Your task is to reproduce the entries below word for word.
++++
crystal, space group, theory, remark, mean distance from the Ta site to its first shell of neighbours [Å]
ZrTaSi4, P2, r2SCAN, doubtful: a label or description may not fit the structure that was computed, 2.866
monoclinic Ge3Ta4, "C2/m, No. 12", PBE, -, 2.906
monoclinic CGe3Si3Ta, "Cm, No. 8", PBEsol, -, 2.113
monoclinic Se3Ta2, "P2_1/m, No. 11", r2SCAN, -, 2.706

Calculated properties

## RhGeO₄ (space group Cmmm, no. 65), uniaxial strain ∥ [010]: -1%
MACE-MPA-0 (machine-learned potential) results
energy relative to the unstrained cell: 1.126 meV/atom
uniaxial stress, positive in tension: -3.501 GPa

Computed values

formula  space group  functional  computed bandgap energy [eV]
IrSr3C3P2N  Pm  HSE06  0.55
++++
ANSWER BOX:
crystal, space group, theory, remark, mean distance from the Ta site to its first shell of neighbours [Å]
ZrTaSi4, P2, r2SCAN, doubtful: a label or description may not fit the structure that was computed, 2.866
monoclinic Ge3Ta4, "C2/m, No. 12", PBE, -, 2.906
monoclinic CGe3Si3Ta, "Cm, No. 8", PBEsol, -, 2.113
monoclinic Se3Ta2, "P2_1/m, No. 11", r2SCAN, -, 2.706

Calculated properties

## RhGeO₄ (space group Cmmm, no. 65), uniaxial strain ∥ [010]: -1%
MACE-MPA-0 (machine-learned potential) results
energy relative to the unstrained cell: 1.126 meV/atom
uniaxial stress, positive in tension: -3.501 GPa

Computed values

formula  space group  functional  computed bandgap energy [eV]
IrSr3C3P2N  Pm  HSE06  0.55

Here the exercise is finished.